**Exercise**
Taking the first line of the listing as the start and the line containing "Evaluating the pair" as the end, reproduce everything in between exactly, both ends included.

**The input**
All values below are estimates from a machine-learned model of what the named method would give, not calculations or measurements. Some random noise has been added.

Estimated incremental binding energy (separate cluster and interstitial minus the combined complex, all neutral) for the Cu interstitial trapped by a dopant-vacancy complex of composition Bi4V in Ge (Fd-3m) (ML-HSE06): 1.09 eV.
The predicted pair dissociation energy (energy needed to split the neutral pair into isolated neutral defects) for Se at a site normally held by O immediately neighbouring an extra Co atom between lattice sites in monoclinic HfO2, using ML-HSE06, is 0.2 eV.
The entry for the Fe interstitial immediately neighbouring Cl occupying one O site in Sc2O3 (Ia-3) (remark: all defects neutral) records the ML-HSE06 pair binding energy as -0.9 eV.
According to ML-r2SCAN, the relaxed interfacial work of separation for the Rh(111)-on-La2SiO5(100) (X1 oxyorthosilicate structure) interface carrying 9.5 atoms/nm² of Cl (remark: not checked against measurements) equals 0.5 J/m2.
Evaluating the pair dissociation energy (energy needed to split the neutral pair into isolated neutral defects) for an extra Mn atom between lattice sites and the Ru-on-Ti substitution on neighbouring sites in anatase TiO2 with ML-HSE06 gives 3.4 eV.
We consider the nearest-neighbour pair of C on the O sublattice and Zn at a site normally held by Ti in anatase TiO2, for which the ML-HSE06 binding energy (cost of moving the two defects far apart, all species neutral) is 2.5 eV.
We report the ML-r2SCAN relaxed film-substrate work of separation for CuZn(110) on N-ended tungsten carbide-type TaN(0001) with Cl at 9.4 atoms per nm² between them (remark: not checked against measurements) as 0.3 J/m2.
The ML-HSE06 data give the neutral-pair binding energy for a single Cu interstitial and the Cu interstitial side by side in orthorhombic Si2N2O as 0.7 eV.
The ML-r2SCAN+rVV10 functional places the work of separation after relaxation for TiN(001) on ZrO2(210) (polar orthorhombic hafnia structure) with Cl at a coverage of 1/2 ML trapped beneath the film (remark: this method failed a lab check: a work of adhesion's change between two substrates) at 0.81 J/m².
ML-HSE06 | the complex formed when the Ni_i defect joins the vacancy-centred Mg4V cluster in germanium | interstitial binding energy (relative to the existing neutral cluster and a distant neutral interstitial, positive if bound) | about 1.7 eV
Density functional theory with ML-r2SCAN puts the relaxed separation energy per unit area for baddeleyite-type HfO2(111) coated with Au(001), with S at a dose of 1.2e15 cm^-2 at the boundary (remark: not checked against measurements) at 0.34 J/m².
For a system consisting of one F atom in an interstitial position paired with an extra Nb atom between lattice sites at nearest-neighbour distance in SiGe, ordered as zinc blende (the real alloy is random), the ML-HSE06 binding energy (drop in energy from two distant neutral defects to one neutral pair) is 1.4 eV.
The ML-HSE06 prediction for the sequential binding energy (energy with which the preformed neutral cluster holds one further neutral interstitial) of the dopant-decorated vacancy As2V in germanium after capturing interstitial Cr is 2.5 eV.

**Result for this task**
All values below are estimates from a machine-learned model of what the named method would give, not calculations or measurements. Some random noise has been added.

Estimated incremental binding energy (separate cluster and interstitial minus the combined complex, all neutral) for the Cu interstitial trapped by a dopant-vacancy complex of composition Bi4V in Ge (Fd-3m) (ML-HSE06): 1.09 eV.
The predicted pair dissociation energy (energy needed to split the neutral pair into isolated neutral defects) for Se at a site normally held by O immediately neighbouring an extra Co atom between lattice sites in monoclinic HfO2, using ML-HSE06, is 0.2 eV.
The entry for the Fe interstitial immediately neighbouring Cl occupying one O site in Sc2O3 (Ia-3) (remark: all defects neutral) records the ML-HSE06 pair binding energy as -0.9 eV.
According to ML-r2SCAN, the relaxed interfacial work of separation for the Rh(111)-on-La2SiO5(100) (X1 oxyorthosilicate structure) interface carrying 9.5 atoms/nm² of Cl (remark: not checked against measurements) equals 0.5 J/m2.
Evaluating the pair dissociation energy (energy needed to split the neutral pair into isolated neutral defects) for an extra Mn atom between lattice sites and the Ru-on-Ti substitution on neighbouring sites in anatase TiO2 with ML-HSE06 gives 3.4 eV.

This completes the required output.